WHAT YOU WILL DO: All lines below are to be transcribed exactly.

PROVIDED ENTRIES:

Calculated properties

monoclinic HfO2 (space group P21/c), Cr on Hf's site, charge 0, spin 1, about C1 symmetry, nucleus: O with 1 Cr at 2.06 Å and 3 Hf at 2.17 to 2.26 Å, 2.06 Å from the atom with the most spin | DD-PBE0 on HSE06 geometries | isotropic hyperfine parameter a for ¹⁷O 1.14 MHz | A$_{dip}$(¹⁷O) (A∥ = A$_{iso}$ + 2A_dip) 2.16 MHz | ¹⁷O nuclear quadrupole coupling e²Qq/h -2.08 MHz | Voronoi spin population of the atom -0.013 electrons
low quartz (SiO$_2$), Si-site Ag, charge 0, spin 1/2, about C2 symmetry, nucleus: O with 1 Si at 1.65 Å and 1 Ag at 2.05 Å, with the most spin, mean of 2 alike | r2SCAN on HSE06 geometries (remark: HSE06, which gave the structure, may spread the hole too far; in a test radical the isotropic part was over 25% off the all-electron value) | isotropic hyperfine parameter a for ¹⁷O -41.5 MHz | A$_{dip}$(¹⁷O) (A∥ = A$_{iso}$ + 2A_dip) -64.9 MHz
monoclinic ZrO2 (space group P21/c), Mg on Zr's site, charge -1, spin 1/2, about C1 symmetry, nucleus: O with 1 Mg at 2.18 Å and 2 Zr at 2.20 to 2.25 Å, with the most spin | HSE06 (remark: this charge is never the stable one) | isotropic hyperfine parameter a for ¹⁷O -43.7 MHz | A$_{dip}$(¹⁷O) (A∥ = A$_{iso}$ + 2A_dip) -128 MHz | ¹⁷O nuclear quadrupole coupling e²Qq/h -15.3 MHz | asymmetry parameter η 0.08 | Voronoi spin population of the atom 0.883 electrons | s-orbital spin population in the atom's PAW sphere 0.012 electrons
alpha-Al$_2$O$_3$ (space group R$\bar{3}$c, rhombohedral), O-site C, charge 0, spin 1, about C2 symmetry, nucleus: O with 4 Al at 1.85 to 1.98 Å, 2.8 Å from the atom with the most spin, mean of 2 alike | PBEsol on HSE06 geometries | isotropic hyperfine parameter a for ¹⁷O -5.86 MHz | A$_{dip}$(¹⁷O) (A∥ = A$_{iso}$ + 2A_dip) -3.29 MHz | ¹⁷O nuclear quadrupole coupling e²Qq/h 2.15 MHz | Voronoi spin population of the atom 0.039 electrons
{"compound": "strontium hydroxyfluoride", "space_group": "Pmn2_1, #31", "method": "r²SCAN", "electronic permittivity": 2.29, "lowest optical vibration at Γ [cm⁻¹]": 72, "highest vibration at Γ, with the longitudinal shift [cm⁻¹]": 3635}
{"compound": "GeLi2Zn", "space_group": "F-43m, #216", "method": "r²SCAN", "formation energy [eV per atom]": -0.36}
{"compound": "LiS2Ta", "space_group": "R3m, #160", "method": "r²SCAN", "magnetic moment [μB per atom]": 0.00}
{"compound": "ordered Ba0.5Ca0.5F2", "space_group": "Cmc2_1, #36", "method": "r²SCAN", "remark": "without LO-TO splitting", "highest zone-center phonon [cm⁻¹]": 437}
{"compound": "Rh2TiGa", "space_group": "Fm-3m", "method": "r²SCANh", "volume [Å³ per atom]": 13.9}
{"compound": "AgBSe2", "space_group": "I-42d, #122", "method": "r²SCAN+rVV10", "volume [Å³ per atom]": 18.8}
{"compound": "CaPbSr", "space_group": "Pnma, #62", "method": "r²SCAN", "electronic permittivity by r2SCAN": 14.39}
{"compound": "Cu2Ge2Sr", "space_group": "I4/mmm, #139", "method": "r²SCAN", "width of the hyperbolic range of photon energy [eV]": 0.00, "chroma C*": 6, "lightness L*": 68, "redness a*": -2, "yellowness b*": -6, "least plasma energy over polarisations [eV]": 5.34}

SOLUTION TO THIS TASK:
Calculated properties

monoclinic HfO2 (space group P21/c), Cr on Hf's site, charge 0, spin 1, about C1 symmetry, nucleus: O with 1 Cr at 2.06 Å and 3 Hf at 2.17 to 2.26 Å, 2.06 Å from the atom with the most spin | DD-PBE0 on HSE06 geometries | isotropic hyperfine parameter a for ¹⁷O 1.14 MHz | A$_{dip}$(¹⁷O) (A∥ = A$_{iso}$ + 2A_dip) 2.16 MHz | ¹⁷O nuclear quadrupole coupling e²Qq/h -2.08 MHz | Voronoi spin population of the atom -0.013 electrons
low quartz (SiO$_2$), Si-site Ag, charge 0, spin 1/2, about C2 symmetry, nucleus: O with 1 Si at 1.65 Å and 1 Ag at 2.05 Å, with the most spin, mean of 2 alike | r2SCAN on HSE06 geometries (remark: HSE06, which gave the structure, may spread the hole too far; in a test radical the isotropic part was over 25% off the all-electron value) | isotropic hyperfine parameter a for ¹⁷O -41.5 MHz | A$_{dip}$(¹⁷O) (A∥ = A$_{iso}$ + 2A_dip) -64.9 MHz
monoclinic ZrO2 (space group P21/c), Mg on Zr's site, charge -1, spin 1/2, about C1 symmetry, nucleus: O with 1 Mg at 2.18 Å and 2 Zr at 2.20 to 2.25 Å, with the most spin | HSE06 (remark: this charge is never the stable one) | isotropic hyperfine parameter a for ¹⁷O -43.7 MHz | A$_{dip}$(¹⁷O) (A∥ = A$_{iso}$ + 2A_dip) -128 MHz | ¹⁷O nuclear quadrupole coupling e²Qq/h -15.3 MHz | asymmetry parameter η 0.08 | Voronoi spin population of the atom 0.883 electrons | s-orbital spin population in the atom's PAW sphere 0.012 electrons
alpha-Al$_2$O$_3$ (space group R$\bar{3}$c, rhombohedral), O-site C, charge 0, spin 1, about C2 symmetry, nucleus: O with 4 Al at 1.85 to 1.98 Å, 2.8 Å from the atom with the most spin, mean of 2 alike | PBEsol on HSE06 geometries | isotropic hyperfine parameter a for ¹⁷O -5.86 MHz | A$_{dip}$(¹⁷O) (A∥ = A$_{iso}$ + 2A_dip) -3.29 MHz | ¹⁷O nuclear quadrupole coupling e²Qq/h 2.15 MHz | Voronoi spin population of the atom 0.039 electrons
{"compound": "strontium hydroxyfluoride", "space_group": "Pmn2_1, #31", "method": "r²SCAN", "electronic permittivity": 2.29, "lowest optical vibration at Γ [cm⁻¹]": 72, "highest vibration at Γ, with the longitudinal shift [cm⁻¹]": 3635}
{"compound": "GeLi2Zn", "space_group": "F-43m, #216", "method": "r²SCAN", "formation energy [eV per atom]": -0.36}
{"compound": "LiS2Ta", "space_group": "R3m, #160", "method": "r²SCAN", "magnetic moment [μB per atom]": 0.00}
{"compound": "ordered Ba0.5Ca0.5F2", "space_group": "Cmc2_1, #36", "method": "r²SCAN", "remark": "without LO-TO splitting", "highest zone-center phonon [cm⁻¹]": 437}
{"compound": "Rh2TiGa", "space_group": "Fm-3m", "method": "r²SCANh", "volume [Å³ per atom]": 13.9}
{"compound": "AgBSe2", "space_group": "I-42d, #122", "method": "r²SCAN+rVV10", "volume [Å³ per atom]": 18.8}
{"compound": "CaPbSr", "space_group": "Pnma, #62", "method": "r²SCAN", "electronic permittivity by r2SCAN": 14.39}
{"compound": "Cu2Ge2Sr", "space_group": "I4/mmm, #139", "method": "r²SCAN", "width of the hyperbolic range of photon energy [eV]": 0.00, "chroma C*": 6, "lightness L*": 68, "redness a*": -2, "yellowness b*": -6, "least plasma energy over polarisations [eV]": 5.34}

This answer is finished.